» Exercise details: Please restate, word for word, the lines below that begin at the one with "Hf 4.859 4.804 3.756" and end at the one with "Hf 2.357 7.501 14.526". Leave out all other lines.

----- Provided information

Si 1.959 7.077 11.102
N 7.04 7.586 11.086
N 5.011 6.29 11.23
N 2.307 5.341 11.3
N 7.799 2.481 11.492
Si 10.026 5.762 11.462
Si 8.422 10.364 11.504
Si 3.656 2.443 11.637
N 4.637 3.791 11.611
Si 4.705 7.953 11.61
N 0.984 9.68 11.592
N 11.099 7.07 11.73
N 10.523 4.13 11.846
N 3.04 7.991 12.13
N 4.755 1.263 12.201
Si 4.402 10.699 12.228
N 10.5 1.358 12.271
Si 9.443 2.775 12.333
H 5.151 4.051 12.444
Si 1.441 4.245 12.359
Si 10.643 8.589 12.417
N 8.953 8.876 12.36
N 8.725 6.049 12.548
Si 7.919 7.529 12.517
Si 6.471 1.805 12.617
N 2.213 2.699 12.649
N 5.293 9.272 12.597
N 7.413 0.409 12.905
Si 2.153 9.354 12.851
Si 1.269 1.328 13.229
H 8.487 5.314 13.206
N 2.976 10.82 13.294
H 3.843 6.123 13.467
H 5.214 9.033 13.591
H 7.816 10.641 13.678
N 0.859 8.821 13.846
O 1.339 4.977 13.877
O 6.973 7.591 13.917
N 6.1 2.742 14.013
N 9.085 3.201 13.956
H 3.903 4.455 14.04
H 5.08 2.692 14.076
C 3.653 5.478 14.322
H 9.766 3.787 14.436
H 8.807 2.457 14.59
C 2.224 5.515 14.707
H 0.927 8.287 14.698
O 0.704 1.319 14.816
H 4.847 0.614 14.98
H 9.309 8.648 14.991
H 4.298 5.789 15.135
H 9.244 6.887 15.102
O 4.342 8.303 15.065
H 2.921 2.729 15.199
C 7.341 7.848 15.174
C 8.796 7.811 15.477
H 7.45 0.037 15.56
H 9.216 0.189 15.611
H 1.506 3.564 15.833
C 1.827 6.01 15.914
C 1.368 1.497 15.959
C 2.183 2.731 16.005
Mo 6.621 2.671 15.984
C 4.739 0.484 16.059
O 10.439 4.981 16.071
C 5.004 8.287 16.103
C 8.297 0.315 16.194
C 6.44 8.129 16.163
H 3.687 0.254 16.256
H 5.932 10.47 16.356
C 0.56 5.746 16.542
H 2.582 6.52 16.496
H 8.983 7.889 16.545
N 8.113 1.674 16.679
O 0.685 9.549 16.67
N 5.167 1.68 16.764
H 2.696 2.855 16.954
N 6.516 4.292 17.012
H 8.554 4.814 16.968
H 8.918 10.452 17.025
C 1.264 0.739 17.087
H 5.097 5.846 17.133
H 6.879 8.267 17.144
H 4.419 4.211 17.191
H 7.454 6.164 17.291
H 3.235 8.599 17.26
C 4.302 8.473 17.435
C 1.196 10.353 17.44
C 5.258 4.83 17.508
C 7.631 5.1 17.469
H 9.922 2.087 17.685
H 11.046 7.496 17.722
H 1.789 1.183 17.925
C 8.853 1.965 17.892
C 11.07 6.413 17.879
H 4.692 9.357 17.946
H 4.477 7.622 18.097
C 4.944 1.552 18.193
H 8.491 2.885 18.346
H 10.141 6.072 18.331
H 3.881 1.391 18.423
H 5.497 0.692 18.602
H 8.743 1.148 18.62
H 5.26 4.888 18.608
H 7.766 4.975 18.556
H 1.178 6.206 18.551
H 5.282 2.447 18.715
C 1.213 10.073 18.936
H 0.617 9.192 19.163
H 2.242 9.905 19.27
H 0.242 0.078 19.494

----------
----- Provided information

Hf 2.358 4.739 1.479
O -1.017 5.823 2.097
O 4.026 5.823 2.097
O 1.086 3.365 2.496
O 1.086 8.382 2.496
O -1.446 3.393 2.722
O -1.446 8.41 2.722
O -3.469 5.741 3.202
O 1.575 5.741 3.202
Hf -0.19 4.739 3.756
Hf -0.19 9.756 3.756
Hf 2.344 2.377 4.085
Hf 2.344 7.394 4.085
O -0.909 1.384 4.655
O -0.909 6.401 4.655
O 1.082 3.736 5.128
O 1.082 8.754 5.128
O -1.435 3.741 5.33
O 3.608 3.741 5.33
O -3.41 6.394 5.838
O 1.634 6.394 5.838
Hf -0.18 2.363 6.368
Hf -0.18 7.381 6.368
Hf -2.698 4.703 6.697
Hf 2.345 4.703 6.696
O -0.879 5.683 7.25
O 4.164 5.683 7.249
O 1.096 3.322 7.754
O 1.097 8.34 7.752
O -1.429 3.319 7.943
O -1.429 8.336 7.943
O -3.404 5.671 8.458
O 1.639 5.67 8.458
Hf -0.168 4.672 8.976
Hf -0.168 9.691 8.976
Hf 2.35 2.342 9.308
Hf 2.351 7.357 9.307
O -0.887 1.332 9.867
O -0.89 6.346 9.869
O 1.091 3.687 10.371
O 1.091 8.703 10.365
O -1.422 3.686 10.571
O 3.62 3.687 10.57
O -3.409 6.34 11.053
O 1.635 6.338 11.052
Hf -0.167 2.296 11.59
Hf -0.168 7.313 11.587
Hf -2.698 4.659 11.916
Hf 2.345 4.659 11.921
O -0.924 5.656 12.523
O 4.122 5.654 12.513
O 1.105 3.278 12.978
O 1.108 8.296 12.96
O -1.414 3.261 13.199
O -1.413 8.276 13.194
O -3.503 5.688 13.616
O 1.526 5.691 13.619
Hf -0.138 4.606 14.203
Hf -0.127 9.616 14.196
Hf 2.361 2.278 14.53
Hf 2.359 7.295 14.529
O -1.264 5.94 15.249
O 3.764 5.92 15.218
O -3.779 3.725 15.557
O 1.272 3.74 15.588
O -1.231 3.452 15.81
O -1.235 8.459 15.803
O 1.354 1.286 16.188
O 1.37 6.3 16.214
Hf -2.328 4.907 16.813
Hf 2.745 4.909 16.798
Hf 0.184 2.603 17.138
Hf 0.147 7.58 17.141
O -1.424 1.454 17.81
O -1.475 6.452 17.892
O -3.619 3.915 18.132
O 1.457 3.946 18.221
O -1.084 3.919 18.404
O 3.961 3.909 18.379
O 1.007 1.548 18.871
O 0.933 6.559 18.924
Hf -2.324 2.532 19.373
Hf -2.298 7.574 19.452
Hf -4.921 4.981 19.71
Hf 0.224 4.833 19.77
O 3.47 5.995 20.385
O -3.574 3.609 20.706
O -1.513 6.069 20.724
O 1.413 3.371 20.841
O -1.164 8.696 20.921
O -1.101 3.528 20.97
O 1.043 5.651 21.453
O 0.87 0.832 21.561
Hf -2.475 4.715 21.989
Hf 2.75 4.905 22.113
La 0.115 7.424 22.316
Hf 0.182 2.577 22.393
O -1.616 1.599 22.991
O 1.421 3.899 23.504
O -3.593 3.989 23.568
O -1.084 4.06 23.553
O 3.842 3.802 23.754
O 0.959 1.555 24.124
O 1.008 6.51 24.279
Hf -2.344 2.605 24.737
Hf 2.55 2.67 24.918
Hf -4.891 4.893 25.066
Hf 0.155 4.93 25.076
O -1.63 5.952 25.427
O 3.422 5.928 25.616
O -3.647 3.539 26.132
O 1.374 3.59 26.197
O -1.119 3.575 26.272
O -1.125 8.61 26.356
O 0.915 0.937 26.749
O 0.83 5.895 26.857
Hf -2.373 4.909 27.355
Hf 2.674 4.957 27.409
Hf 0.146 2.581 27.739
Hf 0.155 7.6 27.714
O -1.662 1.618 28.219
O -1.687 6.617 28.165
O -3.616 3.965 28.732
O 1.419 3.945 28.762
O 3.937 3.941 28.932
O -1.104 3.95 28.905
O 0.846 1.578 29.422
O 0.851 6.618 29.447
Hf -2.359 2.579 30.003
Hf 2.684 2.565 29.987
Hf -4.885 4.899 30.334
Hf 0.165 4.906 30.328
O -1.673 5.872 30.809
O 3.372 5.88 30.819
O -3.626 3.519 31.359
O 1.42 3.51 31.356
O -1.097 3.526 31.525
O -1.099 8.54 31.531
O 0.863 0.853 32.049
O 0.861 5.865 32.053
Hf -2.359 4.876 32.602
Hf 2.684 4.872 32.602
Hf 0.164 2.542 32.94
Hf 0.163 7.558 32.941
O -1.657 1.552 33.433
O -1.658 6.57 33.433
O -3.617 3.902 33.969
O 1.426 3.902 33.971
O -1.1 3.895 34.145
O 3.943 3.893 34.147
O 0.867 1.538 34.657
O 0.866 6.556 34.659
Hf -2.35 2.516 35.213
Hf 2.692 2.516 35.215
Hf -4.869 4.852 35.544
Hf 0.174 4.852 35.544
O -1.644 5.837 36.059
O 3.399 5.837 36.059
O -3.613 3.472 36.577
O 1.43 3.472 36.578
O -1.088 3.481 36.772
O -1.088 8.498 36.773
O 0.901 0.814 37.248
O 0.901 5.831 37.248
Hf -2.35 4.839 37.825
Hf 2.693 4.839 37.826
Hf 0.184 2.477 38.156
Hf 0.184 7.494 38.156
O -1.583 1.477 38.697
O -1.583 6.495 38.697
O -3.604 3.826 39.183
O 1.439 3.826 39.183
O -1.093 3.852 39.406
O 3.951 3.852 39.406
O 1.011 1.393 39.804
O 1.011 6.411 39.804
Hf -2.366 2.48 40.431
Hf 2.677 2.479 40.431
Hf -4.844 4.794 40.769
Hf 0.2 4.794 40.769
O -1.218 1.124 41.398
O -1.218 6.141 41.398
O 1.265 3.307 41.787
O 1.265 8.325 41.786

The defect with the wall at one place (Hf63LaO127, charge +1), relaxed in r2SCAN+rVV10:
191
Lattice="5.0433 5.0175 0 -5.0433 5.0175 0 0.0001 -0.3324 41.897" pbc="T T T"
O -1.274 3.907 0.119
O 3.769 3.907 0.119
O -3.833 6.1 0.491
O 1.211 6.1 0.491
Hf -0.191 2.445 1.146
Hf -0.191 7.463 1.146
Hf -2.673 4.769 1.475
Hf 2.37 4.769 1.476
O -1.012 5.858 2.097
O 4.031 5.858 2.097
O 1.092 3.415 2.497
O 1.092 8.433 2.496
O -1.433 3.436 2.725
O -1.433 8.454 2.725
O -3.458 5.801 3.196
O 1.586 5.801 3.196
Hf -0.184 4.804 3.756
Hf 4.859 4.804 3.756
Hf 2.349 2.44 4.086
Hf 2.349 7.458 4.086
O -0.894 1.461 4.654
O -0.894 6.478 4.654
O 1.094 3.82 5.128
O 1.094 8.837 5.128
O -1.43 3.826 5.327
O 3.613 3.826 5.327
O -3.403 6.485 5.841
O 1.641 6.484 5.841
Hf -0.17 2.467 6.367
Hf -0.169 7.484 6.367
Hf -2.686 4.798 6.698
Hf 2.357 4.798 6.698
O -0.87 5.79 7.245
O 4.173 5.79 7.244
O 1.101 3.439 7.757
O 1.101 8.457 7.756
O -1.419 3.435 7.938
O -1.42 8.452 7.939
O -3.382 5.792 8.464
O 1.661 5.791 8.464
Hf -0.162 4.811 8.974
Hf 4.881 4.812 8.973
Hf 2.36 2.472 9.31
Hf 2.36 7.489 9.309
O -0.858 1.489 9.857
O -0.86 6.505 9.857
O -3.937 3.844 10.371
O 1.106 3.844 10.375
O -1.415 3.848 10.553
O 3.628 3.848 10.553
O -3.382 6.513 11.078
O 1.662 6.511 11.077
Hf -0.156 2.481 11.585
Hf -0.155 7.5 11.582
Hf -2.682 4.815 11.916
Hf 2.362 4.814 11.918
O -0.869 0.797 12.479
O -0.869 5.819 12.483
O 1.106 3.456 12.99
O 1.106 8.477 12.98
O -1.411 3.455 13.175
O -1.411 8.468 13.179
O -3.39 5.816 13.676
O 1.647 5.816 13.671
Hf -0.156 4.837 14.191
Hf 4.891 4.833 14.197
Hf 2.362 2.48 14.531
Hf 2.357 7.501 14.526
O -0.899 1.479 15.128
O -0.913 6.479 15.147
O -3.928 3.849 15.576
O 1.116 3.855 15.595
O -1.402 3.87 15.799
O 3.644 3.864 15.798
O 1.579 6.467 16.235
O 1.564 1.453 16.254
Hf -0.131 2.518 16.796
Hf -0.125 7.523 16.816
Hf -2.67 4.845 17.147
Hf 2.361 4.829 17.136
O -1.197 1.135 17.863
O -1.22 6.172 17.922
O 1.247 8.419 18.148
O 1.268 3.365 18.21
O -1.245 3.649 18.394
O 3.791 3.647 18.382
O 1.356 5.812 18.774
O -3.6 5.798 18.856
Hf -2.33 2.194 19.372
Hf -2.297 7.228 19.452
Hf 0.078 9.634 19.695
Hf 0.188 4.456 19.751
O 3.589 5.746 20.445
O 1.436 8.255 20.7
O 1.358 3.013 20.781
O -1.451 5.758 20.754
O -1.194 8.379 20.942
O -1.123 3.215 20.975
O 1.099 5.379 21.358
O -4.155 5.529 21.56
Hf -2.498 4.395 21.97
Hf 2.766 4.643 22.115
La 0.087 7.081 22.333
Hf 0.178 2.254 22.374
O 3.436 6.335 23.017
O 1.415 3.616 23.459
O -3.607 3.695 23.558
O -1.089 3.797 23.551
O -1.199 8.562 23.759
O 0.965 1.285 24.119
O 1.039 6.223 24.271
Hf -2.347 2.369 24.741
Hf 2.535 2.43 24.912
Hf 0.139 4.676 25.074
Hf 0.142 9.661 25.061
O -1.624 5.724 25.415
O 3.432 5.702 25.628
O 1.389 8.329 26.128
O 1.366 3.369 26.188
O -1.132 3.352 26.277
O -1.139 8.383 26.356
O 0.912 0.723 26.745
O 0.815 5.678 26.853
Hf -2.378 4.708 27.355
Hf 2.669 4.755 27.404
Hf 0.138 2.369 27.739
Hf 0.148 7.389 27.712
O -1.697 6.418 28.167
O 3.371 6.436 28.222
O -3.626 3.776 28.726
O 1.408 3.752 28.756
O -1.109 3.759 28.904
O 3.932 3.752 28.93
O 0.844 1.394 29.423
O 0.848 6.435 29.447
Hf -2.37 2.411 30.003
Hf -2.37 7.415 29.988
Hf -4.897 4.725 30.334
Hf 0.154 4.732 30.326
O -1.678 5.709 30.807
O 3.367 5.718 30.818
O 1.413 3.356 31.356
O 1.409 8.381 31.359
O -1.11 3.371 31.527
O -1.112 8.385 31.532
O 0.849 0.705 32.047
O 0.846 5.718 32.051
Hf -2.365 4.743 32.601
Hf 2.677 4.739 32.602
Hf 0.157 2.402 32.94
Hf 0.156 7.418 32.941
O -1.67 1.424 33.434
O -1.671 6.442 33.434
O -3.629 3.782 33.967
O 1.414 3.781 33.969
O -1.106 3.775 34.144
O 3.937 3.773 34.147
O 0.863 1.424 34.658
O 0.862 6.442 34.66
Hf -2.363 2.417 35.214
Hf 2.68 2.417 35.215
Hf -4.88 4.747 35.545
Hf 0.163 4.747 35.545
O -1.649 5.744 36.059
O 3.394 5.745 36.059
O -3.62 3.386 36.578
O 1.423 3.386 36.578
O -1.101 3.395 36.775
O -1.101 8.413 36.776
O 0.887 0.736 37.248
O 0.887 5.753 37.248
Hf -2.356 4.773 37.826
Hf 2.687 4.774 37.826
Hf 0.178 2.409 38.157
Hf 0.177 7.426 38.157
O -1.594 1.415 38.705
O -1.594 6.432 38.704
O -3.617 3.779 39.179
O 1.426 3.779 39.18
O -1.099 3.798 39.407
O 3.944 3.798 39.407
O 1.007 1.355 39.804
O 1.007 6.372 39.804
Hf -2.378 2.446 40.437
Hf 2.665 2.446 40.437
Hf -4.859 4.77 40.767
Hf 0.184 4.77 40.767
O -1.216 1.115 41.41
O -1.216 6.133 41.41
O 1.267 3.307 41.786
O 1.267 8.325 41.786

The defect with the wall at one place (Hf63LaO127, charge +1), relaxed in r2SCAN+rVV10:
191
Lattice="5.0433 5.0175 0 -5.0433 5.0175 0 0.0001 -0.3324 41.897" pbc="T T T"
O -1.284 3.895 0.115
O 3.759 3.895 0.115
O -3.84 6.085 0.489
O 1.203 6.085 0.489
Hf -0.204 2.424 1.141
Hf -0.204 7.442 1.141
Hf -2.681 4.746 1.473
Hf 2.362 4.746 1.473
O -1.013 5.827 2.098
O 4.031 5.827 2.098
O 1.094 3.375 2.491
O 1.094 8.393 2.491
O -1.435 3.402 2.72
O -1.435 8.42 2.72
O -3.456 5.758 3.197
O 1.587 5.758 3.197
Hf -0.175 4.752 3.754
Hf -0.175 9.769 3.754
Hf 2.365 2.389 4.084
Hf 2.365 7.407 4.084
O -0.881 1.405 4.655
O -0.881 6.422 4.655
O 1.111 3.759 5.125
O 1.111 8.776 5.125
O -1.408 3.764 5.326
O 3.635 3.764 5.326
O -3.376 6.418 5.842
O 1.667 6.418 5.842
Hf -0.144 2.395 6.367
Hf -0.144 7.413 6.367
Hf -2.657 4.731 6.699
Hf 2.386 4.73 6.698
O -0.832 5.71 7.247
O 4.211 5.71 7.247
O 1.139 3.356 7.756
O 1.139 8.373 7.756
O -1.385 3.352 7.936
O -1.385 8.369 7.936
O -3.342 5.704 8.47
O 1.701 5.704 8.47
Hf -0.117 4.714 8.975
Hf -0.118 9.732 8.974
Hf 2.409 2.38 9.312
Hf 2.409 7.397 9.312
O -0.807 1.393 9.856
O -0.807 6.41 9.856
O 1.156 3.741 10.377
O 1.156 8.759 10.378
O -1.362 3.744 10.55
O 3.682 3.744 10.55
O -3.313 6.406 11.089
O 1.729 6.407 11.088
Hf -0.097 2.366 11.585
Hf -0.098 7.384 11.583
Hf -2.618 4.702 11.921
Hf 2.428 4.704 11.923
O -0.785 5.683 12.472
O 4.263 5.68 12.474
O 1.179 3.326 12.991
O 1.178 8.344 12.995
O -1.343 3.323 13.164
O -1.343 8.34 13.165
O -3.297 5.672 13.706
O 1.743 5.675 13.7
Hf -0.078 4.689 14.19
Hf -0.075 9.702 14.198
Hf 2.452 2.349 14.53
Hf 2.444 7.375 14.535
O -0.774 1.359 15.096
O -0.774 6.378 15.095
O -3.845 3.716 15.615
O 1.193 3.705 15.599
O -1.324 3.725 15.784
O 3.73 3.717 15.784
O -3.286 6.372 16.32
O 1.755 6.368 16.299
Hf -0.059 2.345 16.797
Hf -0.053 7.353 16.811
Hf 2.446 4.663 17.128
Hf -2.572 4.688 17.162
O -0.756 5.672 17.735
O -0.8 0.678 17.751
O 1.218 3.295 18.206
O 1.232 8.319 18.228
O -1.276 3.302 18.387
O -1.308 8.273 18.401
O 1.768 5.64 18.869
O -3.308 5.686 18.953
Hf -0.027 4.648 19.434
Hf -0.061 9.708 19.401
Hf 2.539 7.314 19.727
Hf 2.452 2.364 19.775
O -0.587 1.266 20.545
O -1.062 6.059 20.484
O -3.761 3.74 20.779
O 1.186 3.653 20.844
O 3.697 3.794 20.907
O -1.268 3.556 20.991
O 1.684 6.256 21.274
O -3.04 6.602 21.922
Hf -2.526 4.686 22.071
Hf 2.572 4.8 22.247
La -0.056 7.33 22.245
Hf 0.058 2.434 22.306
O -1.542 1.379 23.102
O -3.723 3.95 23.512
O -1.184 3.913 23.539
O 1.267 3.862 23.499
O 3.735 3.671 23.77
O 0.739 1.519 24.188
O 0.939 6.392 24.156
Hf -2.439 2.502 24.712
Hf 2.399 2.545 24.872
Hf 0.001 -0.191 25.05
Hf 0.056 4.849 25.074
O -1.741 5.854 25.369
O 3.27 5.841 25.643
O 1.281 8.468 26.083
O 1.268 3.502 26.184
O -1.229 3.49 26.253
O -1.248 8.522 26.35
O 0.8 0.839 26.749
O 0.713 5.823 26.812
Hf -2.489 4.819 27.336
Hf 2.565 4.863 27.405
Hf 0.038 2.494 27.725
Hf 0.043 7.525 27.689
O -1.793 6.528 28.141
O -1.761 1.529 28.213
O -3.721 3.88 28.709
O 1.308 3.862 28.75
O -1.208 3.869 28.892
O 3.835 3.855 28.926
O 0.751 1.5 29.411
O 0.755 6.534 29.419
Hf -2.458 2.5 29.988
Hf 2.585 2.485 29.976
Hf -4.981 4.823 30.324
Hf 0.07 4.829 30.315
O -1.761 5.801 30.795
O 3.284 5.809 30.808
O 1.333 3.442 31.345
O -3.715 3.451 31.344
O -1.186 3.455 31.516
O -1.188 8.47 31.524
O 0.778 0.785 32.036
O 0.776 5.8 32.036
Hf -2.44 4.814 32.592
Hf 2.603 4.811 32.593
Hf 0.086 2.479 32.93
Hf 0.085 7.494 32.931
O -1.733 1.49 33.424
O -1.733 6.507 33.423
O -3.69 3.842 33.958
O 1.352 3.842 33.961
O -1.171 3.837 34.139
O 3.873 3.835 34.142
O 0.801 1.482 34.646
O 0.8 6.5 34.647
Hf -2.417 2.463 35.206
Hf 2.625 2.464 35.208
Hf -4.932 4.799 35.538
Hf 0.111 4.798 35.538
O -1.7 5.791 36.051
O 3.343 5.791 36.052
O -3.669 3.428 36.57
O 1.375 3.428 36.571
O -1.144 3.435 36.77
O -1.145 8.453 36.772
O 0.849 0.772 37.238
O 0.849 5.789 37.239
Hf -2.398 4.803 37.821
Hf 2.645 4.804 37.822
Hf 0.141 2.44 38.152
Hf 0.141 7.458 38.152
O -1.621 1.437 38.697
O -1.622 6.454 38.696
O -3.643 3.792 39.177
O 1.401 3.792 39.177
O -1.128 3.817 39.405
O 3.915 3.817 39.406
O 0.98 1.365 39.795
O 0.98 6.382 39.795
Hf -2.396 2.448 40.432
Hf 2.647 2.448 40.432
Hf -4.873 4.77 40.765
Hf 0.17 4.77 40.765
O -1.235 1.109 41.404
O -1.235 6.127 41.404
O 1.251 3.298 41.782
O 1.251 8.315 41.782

----------

» Output below:
Hf 4.859 4.804 3.756
Hf 2.349 2.44 4.086
Hf 2.349 7.458 4.086
O -0.894 1.461 4.654
O -0.894 6.478 4.654
O 1.094 3.82 5.128
O 1.094 8.837 5.128
O -1.43 3.826 5.327
O 3.613 3.826 5.327
O -3.403 6.485 5.841
O 1.641 6.484 5.841
Hf -0.17 2.467 6.367
Hf -0.169 7.484 6.367
Hf -2.686 4.798 6.698
Hf 2.357 4.798 6.698
O -0.87 5.79 7.245
O 4.173 5.79 7.244
O 1.101 3.439 7.757
O 1.101 8.457 7.756
O -1.419 3.435 7.938
O -1.42 8.452 7.939
O -3.382 5.792 8.464
O 1.661 5.791 8.464
Hf -0.162 4.811 8.974
Hf 4.881 4.812 8.973
Hf 2.36 2.472 9.31
Hf 2.36 7.489 9.309
O -0.858 1.489 9.857
O -0.86 6.505 9.857
O -3.937 3.844 10.371
O 1.106 3.844 10.375
O -1.415 3.848 10.553
O 3.628 3.848 10.553
O -3.382 6.513 11.078
O 1.662 6.511 11.077
Hf -0.156 2.481 11.585
Hf -0.155 7.5 11.582
Hf -2.682 4.815 11.916
Hf 2.362 4.814 11.918
O -0.869 0.797 12.479
O -0.869 5.819 12.483
O 1.106 3.456 12.99
O 1.106 8.477 12.98
O -1.411 3.455 13.175
O -1.411 8.468 13.179
O -3.39 5.816 13.676
O 1.647 5.816 13.671
Hf -0.156 4.837 14.191
Hf 4.891 4.833 14.197
Hf 2.362 2.48 14.531
Hf 2.357 7.501 14.526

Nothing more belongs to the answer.